I would like each line of the data that holds the word "results" copied out.

*****

Learned estimates of DFT results for possibly hypothetical materials.

1. monolayer PdS2 on HfTe2: ML-r2SCAN+rVV10 with HSE06 band edges (remark: this method failed a lab check) electron Schottky barrier 0.87 eV
2. Nb(110)/1L SnSe contact: ML-r2SCAN+rVV10 with HSE06 band edges (remark: this method failed a lab check) electron Schottky barrier 0.73 eV
3. Pb(111)/1L InSe contact: ML-r2SCAN+rVV10 with HSE06 band edges (remark: this method failed a lab check) electron Schottky barrier 0.09 eV
4. PdBi2/1L BiOBr contact: ML-r2SCAN+rVV10 with HSE06 band edges (remark: this method failed a lab check) electron Schottky barrier -0.44 eV
5. PdTe2/1L WSi2N4 contact: ML-r2SCAN+rVV10 with HSE06 band edges (remark: this method failed a lab check) electron Schottky barrier 1.73 eV
6. ZrN(100)/1L GeS contact: ML-r2SCAN+rVV10 with HSE06 band edges (remark: this method failed a lab check) electron Schottky barrier 0.38 eV
7. Ni(111)/1L PdS2 contact: ML-r2SCAN+rVV10 with HSE06 band edges (remark: this method failed a lab check) electron Schottky barrier 0.78 eV
8. monolayer ZrS3 on Bi(01-12): ML-r2SCAN+rVV10 with HSE06 band edges (remark: this method failed a lab check) electron Schottky barrier 0.11 eV
9. monolayer WSSe (S side down) on HfSiS: ML-r2SCAN+rVV10 with HSE06 band edges (remark: this method failed a lab check) electron Schottky barrier 0.79 eV
10. ZrSiTe/1L GaS contact: ML-r2SCAN+rVV10 with HSE06 band edges (remark: this method failed a lab check) electron Schottky barrier 1.33 eV
11. TiS2/1L PtTe2 contact: ML-r2SCAN+rVV10 with HSE06 band edges (remark: this method failed a lab check) electron Schottky barrier 1.03 eV
12. AuAl2(111)/1L α-In2Se3 (octahedral In down) contact: ML-r2SCAN+rVV10 with HSE06 band edges (remark: this method failed a lab check) electron Schottky barrier -0.44 eV
13. V(110)/1L BiOBr contact: ML-r2SCAN+rVV10 with HSE06 band edges (remark: this method failed a lab check) electron Schottky barrier -0.59 eV
14. Sc(0001)/1L MoSSe (S side down) contact: ML-r2SCAN+rVV10 with HSE06 band edges (remark: this method failed a lab check) electron Schottky barrier 0.64 eV
15. Hf(0001)/1L PtSe2 contact: ML-r2SCAN+rVV10 with HSE06 band edges (remark: this method failed a lab check) electron Schottky barrier 1.34 eV
16. NiTe2/1L BiOI contact: ML-r2SCAN+rVV10 with HSE06 band edges (remark: this method failed a lab check) electron Schottky barrier -0.15 eV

* YAg2Sn (space group R-3m): ML-r²SCAN total solar absorptance of an opaque surface 43.5 %
* Fe2V2Ni3 (space group C2/m): ML-r²SCAN total solar absorptance of an opaque surface 37.7 %
* Sr2Ga (space group C2/m): ML-r²SCAN total solar absorptance of an opaque surface 43.8 %
* NbCrNiRh (space group Pmmm): ML-r²SCAN total solar absorptance of an opaque surface 37.2 %
* Sc4TaIn3Ga8Ag4 (space group I-4m2): ML-r²SCAN total solar absorptance of an opaque surface 38.1 %
* Sc6MnRh5 (space group Immm): ML-r²SCAN total solar absorptance of an opaque surface 41.5 %
* CaMgTi2Al (space group I-4m2): ML-r²SCAN total solar absorptance of an opaque surface 43.8 %
* Fe8Ca2Pt (space group P6mm): ML-r²SCAN total solar absorptance of an opaque surface 39.3 %
* BaCo (space group P63/mmc): ML-r2SCAN+rVV10 total solar absorptance of an opaque surface 52.9 %
* Nb2Cu6Si3Ni9Pd (space group P2/m): ML-r²SCAN total solar absorptance of an opaque surface 38.3 %
* CaSrCuSi (space group R3m): ML-r2SCAN+rVV10 total solar absorptance of an opaque surface 45.9 %
* La3V2Zn12Ir19 (space group P4/mmm): ML-r²SCAN total solar absorptance of an opaque surface 39.1 %
* Mg12Ca6Ga (space group R-3): ML-r²SCAN total solar absorptance of an opaque surface 21.1 %
* Y2Zn3Pd3Pt3Au (space group Cmmm): ML-r²SCAN total solar absorptance of an opaque surface 38.3 %
* NpZn3Ag3Cl8F9 (space group P-6m2): ML-r2SCAN+U total solar absorptance of an opaque surface 83.3 %
* Zr9Mo8W3O4 (space group P4/mmm): ML-r²SCAN total solar absorptance of an opaque surface 41.1 %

# Approximate values from a learned model for known or invented materials (not first-principles results)

1. AlGaAs2(110) contacted by LaGe: ML-r2SCAN energy per unit interface area -0.4 J m⁻²
2. SiGe(001) contacted by V2H: ML-r2SCAN energy per unit interface area 0.8 J m⁻²
3. InGaAs2(001) contacted by TaIr3: ML-r2SCAN energy per unit interface area 1.4 J m⁻²
4. Cd2SeTe(001) contacted by ScPt3: ML-r2SCAN energy per unit interface area 0.7 J m⁻²
5. c-BN(110) contacted by HfW2: ML-r2SCAN energy per unit interface area 3.4 J m⁻²
6. Pd2B on ZnO(0001): ML-r2SCAN energy per unit interface area 0.8 J m⁻²
7. Si(001) contacted by Au2Pb, with C segregation: ML-r2SCAN energy per unit interface area 0.7 J m⁻²
8. Sc3Si5 on SiGe(110): ML-r2SCAN energy per unit interface area 0.7 J m⁻²
9. ZnO(000-1) contacted by LaPt2: ML-r2SCAN energy per unit interface area -1.6 J m⁻²
10. In2AsP(001) contacted by PtGe: ML-r2SCAN energy per unit interface area 0.6 J m⁻²
11. AlP(001) contacted by Au2Ga: ML-r2SCAN energy per unit interface area 0.5 J m⁻²
12. TaNi2Ga on ZnS(110): ML-r2SCAN energy per unit interface area 0.9 J m⁻²
13. β-Ga2O3(001) contacted by TaC: ML-r2SCAN energy per unit interface area 0.8 J m⁻²
14. 4H-SiC(000-1) contacted by Hf3Ge2: ML-r2SCAN energy per unit interface area 1.8 J m⁻²
15. InP(110) contacted by Pd2Si: ML-r2SCAN energy per unit interface area 0.9 J m⁻²
16. ScAu on InAs(110): ML-r2SCAN energy per unit interface area -0.2 J m⁻²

ML-r2SCAN+rVV10 predicts that ordered Al0.5Ga1.5CrCu3Te6 (space group C2/m) (remark: without LO-TO splitting) has a top optical phonon of 281 cm⁻¹.
ML-r2SCAN+rVV10 predicts that Ra3CdPtAu6S9 (space group P-1) has a mean linear thermal expansion at 300 K of 10.8 ppm/K.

# Estimates from a network trained on simulations for possibly hypothetical materials (not calculations)

According to ML-HSE06, O-site N (N_O) in AgBaP₃O₉ (P2₁2₁2₁) (remark: further charges may be stable) has an acceptor ionization energy (0/-) of 1.45 eV.

At the ML-HSE06 level, Hg-site Cu (Cu_Hg) in Hg₂AgSbS₄ (Pmn2₁) (remark: further charges may be stable) shows an acceptor ionization energy (0/-) of 0.35 eV.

Learned estimates of DFT results for materials that may not exist (not first-principles results).

[ML-r2SCAN] amorphous Si-Y-O-N (cation ratio Si:Y = 81:19, N/(N+O) = 0.4) (remark: a learned potential made the glass): formation energy = -2.25 eV per atom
Re solute in Al at 400 K
functional: ML-DFT-r2SCAN
free energy of grain boundary segregation: -0.31 eV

# Output of a DFT surrogate for real and hypothetical materials

We ran ML-r²SCAN on crystalline Mo3RuN4 on an a-ZrO2 substrate (remark: a learned potential made the glass) and found that its rigid work of separation is 2.28 J/m2.

When crystalline W3HfC4 on an a-Al2O3 substrate is calculated with ML-r²SCAN (remark: a learned potential made the glass), the rigid work of separation is 1.38 J/m2.

We ran ML-r²SCAN on Sr3Ir on amorphous ZrO2 with 4.5 O/nm² between them (remark: a learned potential made the glass) and found that its rigid work of separation is 3.01 J/m2.

We ran ML-r²SCAN on crystalline PtW on an a-ZrO2 substrate (remark: a learned potential made the glass) and found that its rigid work of separation is 3.04 J/m2.

When Sb3Al on amorphous Al2O3 with 2 O/nm² between them is calculated with ML-r²SCAN (remark: a learned potential made the glass), the rigid work of separation is 1.76 J/m2.

We ran ML-r²SCAN on Cd3Au on amorphous SiO2 (remark: a learned potential made the glass) and found that its rigid work of separation is 0.12 J/m2.

When crystalline TiZrC2 on an a-HfO2 substrate, with 2 O/nm² at the interface is calculated with ML-r²SCAN (remark: a learned potential made the glass), the rigid work of separation is 3.87 J/m2.

We ran ML-r²SCAN on BaHf on an a-ZrO2 substrate (remark: a learned potential made the glass) and found that its rigid work of separation is 2.84 J/m2.

When crystalline Hf3W on amorphous HfO2 is calculated with ML-r²SCAN (remark: a learned potential made the glass), the rigid work of separation is 3.91 J/m2.

We ran ML-r²SCAN on BaNi on an a-ZrO2 substrate (remark: a learned potential made the glass) and found that its rigid work of separation is 2.40 J/m2.

We ran ML-r²SCAN on Pt3W on amorphous ZrO2 (remark: a learned potential made the glass) and found that its rigid work of separation is 1.92 J/m2.

We ran ML-r²SCAN on crystalline NbOsC2 on an a-ZrO2 substrate (remark: a learned potential made the glass) and found that its rigid work of separation is 1.65 J/m2.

Estimates, from a fitted model

Each compound, then its ML-estimated lattice thermal conductivity [W/(m K)]
TaVSn, 7.6
Cs4Cd6Ag3AsS11, 0.55
ScV₈CrCu₂Sn₂, 8.0
CoGe0.13Si0.87, 6.6
LuNi₀.₈S₀.₂Sb, 2.46
Ba₃InSb₃ (barium indium antimonide) (space group Cmce), 0.72
Sr₀.₀₄₇Eu₀.₈₉₃Ni₄Sb₁₂.₀₇ (strontium europium nickel antimonide), 1.91
NbTe₀.₆₃F₁.₃₇, 6.7
TaZnS (tantalum zinc sulfide), 6.4
Na0.9Rb2.1N, 1.03
Ce₉Cu₉S₁₆ (cerium copper sulfide), 1.88
intermetallic Au₂Zn (space group Pn3̄m), 1.80
GeSeS, 2.84
Ca₅Ga₂Sb₆ (calcium gallium antimonide) (space group Pbam), 1.30
Li₃Cd₂Sn₂Sb₅ (lithium cadmium tin antimonide), 1.09
SnTb₃SbTe₇, 0.69
Cs₂Se (cesium selenide), 0.83
Co₀.₆₄Ni₀.₃₆Sb₃ (cobalt nickel antimonide), 4.65
MnSF2, 2.42
Cs₀.₀₃F₇Rb₂.₉₇V, 0.98
ZrMgSi (zirconium magnesium silicide), 10.1
CuPS, 5.6
Mo₀.₇W₀.₃Se₂ (molybdenum tungsten selenide), 21.5
Sn₀.₀₁Ge₀.₉₉SbSe₃ (space group R3̄), 0.99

Neural-network predictions (not simulated directly).

## HfK4BN2Cl3 in P-1
ML-DFT (r2SCAN) results
G: 11.3 GPa

## Ga3Co2Na in Cmcm
ML-DFT (r2SCAN) results
G: 37.9 GPa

*****

** TASK RESULT **
Learned estimates of DFT results for possibly hypothetical materials.
# Approximate values from a learned model for known or invented materials (not first-principles results)
Learned estimates of DFT results for materials that may not exist (not first-principles results).
ML-DFT (r2SCAN) results
ML-DFT (r2SCAN) results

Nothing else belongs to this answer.